- _Assignment_:
All of the entries should be written out again exactly.

- _Saved entries_:
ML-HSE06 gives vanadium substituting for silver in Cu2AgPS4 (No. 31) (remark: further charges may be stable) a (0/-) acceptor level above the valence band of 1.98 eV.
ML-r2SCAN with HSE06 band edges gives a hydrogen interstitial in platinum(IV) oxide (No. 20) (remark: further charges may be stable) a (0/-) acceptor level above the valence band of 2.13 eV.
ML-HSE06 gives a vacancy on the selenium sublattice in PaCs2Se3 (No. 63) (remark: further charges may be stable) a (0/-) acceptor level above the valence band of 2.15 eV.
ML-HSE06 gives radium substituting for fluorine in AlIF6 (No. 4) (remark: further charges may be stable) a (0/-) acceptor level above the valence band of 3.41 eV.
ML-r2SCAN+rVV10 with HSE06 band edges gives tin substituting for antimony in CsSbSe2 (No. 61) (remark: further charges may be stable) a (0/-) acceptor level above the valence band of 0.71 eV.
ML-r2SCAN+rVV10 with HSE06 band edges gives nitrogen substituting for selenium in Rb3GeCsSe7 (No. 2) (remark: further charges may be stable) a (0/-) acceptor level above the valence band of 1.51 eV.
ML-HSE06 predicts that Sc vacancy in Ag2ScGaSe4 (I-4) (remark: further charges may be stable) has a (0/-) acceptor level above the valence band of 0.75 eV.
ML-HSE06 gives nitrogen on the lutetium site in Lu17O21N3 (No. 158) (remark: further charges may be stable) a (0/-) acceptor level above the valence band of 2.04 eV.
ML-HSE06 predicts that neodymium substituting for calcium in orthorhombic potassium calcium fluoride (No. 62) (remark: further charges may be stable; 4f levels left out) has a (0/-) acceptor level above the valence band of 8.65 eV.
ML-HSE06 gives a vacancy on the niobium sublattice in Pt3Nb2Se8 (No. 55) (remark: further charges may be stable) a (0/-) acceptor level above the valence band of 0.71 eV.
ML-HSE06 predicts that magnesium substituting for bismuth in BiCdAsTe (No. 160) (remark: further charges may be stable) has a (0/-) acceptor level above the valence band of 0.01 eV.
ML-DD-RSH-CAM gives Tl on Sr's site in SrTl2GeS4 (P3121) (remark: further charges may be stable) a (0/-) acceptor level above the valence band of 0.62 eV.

- _Solution_:
ML-HSE06 gives vanadium substituting for silver in Cu2AgPS4 (No. 31) (remark: further charges may be stable) a (0/-) acceptor level above the valence band of 1.98 eV.
ML-r2SCAN with HSE06 band edges gives a hydrogen interstitial in platinum(IV) oxide (No. 20) (remark: further charges may be stable) a (0/-) acceptor level above the valence band of 2.13 eV.
ML-HSE06 gives a vacancy on the selenium sublattice in PaCs2Se3 (No. 63) (remark: further charges may be stable) a (0/-) acceptor level above the valence band of 2.15 eV.
ML-HSE06 gives radium substituting for fluorine in AlIF6 (No. 4) (remark: further charges may be stable) a (0/-) acceptor level above the valence band of 3.41 eV.
ML-r2SCAN+rVV10 with HSE06 band edges gives tin substituting for antimony in CsSbSe2 (No. 61) (remark: further charges may be stable) a (0/-) acceptor level above the valence band of 0.71 eV.
ML-r2SCAN+rVV10 with HSE06 band edges gives nitrogen substituting for selenium in Rb3GeCsSe7 (No. 2) (remark: further charges may be stable) a (0/-) acceptor level above the valence band of 1.51 eV.
ML-HSE06 predicts that Sc vacancy in Ag2ScGaSe4 (I-4) (remark: further charges may be stable) has a (0/-) acceptor level above the valence band of 0.75 eV.
ML-HSE06 gives nitrogen on the lutetium site in Lu17O21N3 (No. 158) (remark: further charges may be stable) a (0/-) acceptor level above the valence band of 2.04 eV.
ML-HSE06 predicts that neodymium substituting for calcium in orthorhombic potassium calcium fluoride (No. 62) (remark: further charges may be stable; 4f levels left out) has a (0/-) acceptor level above the valence band of 8.65 eV.
ML-HSE06 gives a vacancy on the niobium sublattice in Pt3Nb2Se8 (No. 55) (remark: further charges may be stable) a (0/-) acceptor level above the valence band of 0.71 eV.
ML-HSE06 predicts that magnesium substituting for bismuth in BiCdAsTe (No. 160) (remark: further charges may be stable) has a (0/-) acceptor level above the valence band of 0.01 eV.
ML-DD-RSH-CAM gives Tl on Sr's site in SrTl2GeS4 (P3121) (remark: further charges may be stable) a (0/-) acceptor level above the valence band of 0.62 eV.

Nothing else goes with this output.